- **GOAL OF THE EXERCISE**
Please reproduce each of the following entries exactly.
DATA FOR REVIEW below:
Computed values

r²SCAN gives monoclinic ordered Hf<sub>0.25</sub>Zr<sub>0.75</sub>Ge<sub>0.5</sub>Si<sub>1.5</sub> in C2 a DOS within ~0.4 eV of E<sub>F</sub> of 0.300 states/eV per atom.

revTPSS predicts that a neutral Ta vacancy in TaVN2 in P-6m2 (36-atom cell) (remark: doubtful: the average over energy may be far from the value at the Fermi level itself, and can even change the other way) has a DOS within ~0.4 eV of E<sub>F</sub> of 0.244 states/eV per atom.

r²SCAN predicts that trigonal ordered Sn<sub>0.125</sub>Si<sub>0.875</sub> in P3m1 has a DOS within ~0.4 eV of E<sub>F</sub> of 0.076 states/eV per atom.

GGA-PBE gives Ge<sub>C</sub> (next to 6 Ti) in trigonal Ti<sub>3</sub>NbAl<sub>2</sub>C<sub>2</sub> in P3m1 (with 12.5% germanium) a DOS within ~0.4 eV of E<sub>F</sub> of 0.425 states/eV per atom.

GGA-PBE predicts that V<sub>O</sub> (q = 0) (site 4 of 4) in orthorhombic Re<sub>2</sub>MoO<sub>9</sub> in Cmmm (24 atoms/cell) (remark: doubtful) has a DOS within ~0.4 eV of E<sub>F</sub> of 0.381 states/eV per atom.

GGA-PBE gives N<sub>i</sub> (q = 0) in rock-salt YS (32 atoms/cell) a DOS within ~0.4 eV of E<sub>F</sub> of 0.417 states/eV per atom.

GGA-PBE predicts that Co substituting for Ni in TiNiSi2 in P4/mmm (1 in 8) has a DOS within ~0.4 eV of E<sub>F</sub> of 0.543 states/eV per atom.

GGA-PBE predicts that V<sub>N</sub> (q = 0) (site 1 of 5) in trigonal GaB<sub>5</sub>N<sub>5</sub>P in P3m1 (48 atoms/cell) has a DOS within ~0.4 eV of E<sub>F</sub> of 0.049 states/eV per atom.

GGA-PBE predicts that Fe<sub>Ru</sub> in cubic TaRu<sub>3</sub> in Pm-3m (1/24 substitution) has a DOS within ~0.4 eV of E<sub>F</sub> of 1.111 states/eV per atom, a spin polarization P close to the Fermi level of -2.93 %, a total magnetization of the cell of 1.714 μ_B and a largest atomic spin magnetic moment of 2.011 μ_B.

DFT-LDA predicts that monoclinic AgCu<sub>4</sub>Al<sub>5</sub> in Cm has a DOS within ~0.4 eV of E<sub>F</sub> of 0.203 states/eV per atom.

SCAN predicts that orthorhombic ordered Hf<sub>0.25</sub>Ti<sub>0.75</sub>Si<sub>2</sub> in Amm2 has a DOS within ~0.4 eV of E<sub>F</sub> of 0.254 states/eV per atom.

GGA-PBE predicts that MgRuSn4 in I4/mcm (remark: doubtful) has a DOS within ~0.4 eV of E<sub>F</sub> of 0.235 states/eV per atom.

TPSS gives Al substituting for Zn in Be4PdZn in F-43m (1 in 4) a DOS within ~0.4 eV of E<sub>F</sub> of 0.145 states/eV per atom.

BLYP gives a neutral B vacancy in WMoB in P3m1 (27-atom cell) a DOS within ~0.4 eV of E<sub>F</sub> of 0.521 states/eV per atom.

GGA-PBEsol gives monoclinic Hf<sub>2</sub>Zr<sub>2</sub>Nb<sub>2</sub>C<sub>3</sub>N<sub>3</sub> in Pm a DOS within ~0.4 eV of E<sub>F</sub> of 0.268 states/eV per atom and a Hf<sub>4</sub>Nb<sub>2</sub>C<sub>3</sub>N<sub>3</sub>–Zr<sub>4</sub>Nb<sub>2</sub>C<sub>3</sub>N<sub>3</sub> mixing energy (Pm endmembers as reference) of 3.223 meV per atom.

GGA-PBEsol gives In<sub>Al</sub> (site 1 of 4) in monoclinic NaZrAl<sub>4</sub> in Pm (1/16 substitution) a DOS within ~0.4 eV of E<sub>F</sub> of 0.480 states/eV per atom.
End of DATA FOR REVIEW.
- **ANSWER SECTION**
Computed values

r²SCAN gives monoclinic ordered Hf<sub>0.25</sub>Zr<sub>0.75</sub>Ge<sub>0.5</sub>Si<sub>1.5</sub> in C2 a DOS within ~0.4 eV of E<sub>F</sub> of 0.300 states/eV per atom.

revTPSS predicts that a neutral Ta vacancy in TaVN2 in P-6m2 (36-atom cell) (remark: doubtful: the average over energy may be far from the value at the Fermi level itself, and can even change the other way) has a DOS within ~0.4 eV of E<sub>F</sub> of 0.244 states/eV per atom.

r²SCAN predicts that trigonal ordered Sn<sub>0.125</sub>Si<sub>0.875</sub> in P3m1 has a DOS within ~0.4 eV of E<sub>F</sub> of 0.076 states/eV per atom.

GGA-PBE gives Ge<sub>C</sub> (next to 6 Ti) in trigonal Ti<sub>3</sub>NbAl<sub>2</sub>C<sub>2</sub> in P3m1 (with 12.5% germanium) a DOS within ~0.4 eV of E<sub>F</sub> of 0.425 states/eV per atom.

GGA-PBE predicts that V<sub>O</sub> (q = 0) (site 4 of 4) in orthorhombic Re<sub>2</sub>MoO<sub>9</sub> in Cmmm (24 atoms/cell) (remark: doubtful) has a DOS within ~0.4 eV of E<sub>F</sub> of 0.381 states/eV per atom.

GGA-PBE gives N<sub>i</sub> (q = 0) in rock-salt YS (32 atoms/cell) a DOS within ~0.4 eV of E<sub>F</sub> of 0.417 states/eV per atom.

GGA-PBE predicts that Co substituting for Ni in TiNiSi2 in P4/mmm (1 in 8) has a DOS within ~0.4 eV of E<sub>F</sub> of 0.543 states/eV per atom.

GGA-PBE predicts that V<sub>N</sub> (q = 0) (site 1 of 5) in trigonal GaB<sub>5</sub>N<sub>5</sub>P in P3m1 (48 atoms/cell) has a DOS within ~0.4 eV of E<sub>F</sub> of 0.049 states/eV per atom.

GGA-PBE predicts that Fe<sub>Ru</sub> in cubic TaRu<sub>3</sub> in Pm-3m (1/24 substitution) has a DOS within ~0.4 eV of E<sub>F</sub> of 1.111 states/eV per atom, a spin polarization P close to the Fermi level of -2.93 %, a total magnetization of the cell of 1.714 μ_B and a largest atomic spin magnetic moment of 2.011 μ_B.

DFT-LDA predicts that monoclinic AgCu<sub>4</sub>Al<sub>5</sub> in Cm has a DOS within ~0.4 eV of E<sub>F</sub> of 0.203 states/eV per atom.

SCAN predicts that orthorhombic ordered Hf<sub>0.25</sub>Ti<sub>0.75</sub>Si<sub>2</sub> in Amm2 has a DOS within ~0.4 eV of E<sub>F</sub> of 0.254 states/eV per atom.

GGA-PBE predicts that MgRuSn4 in I4/mcm (remark: doubtful) has a DOS within ~0.4 eV of E<sub>F</sub> of 0.235 states/eV per atom.

TPSS gives Al substituting for Zn in Be4PdZn in F-43m (1 in 4) a DOS within ~0.4 eV of E<sub>F</sub> of 0.145 states/eV per atom.

BLYP gives a neutral B vacancy in WMoB in P3m1 (27-atom cell) a DOS within ~0.4 eV of E<sub>F</sub> of 0.521 states/eV per atom.

GGA-PBEsol gives monoclinic Hf<sub>2</sub>Zr<sub>2</sub>Nb<sub>2</sub>C<sub>3</sub>N<sub>3</sub> in Pm a DOS within ~0.4 eV of E<sub>F</sub> of 0.268 states/eV per atom and a Hf<sub>4</sub>Nb<sub>2</sub>C<sub>3</sub>N<sub>3</sub>–Zr<sub>4</sub>Nb<sub>2</sub>C<sub>3</sub>N<sub>3</sub> mixing energy (Pm endmembers as reference) of 3.223 meV per atom.

GGA-PBEsol gives In<sub>Al</sub> (site 1 of 4) in monoclinic NaZrAl<sub>4</sub> in Pm (1/16 substitution) a DOS within ~0.4 eV of E<sub>F</sub> of 0.480 states/eV per atom.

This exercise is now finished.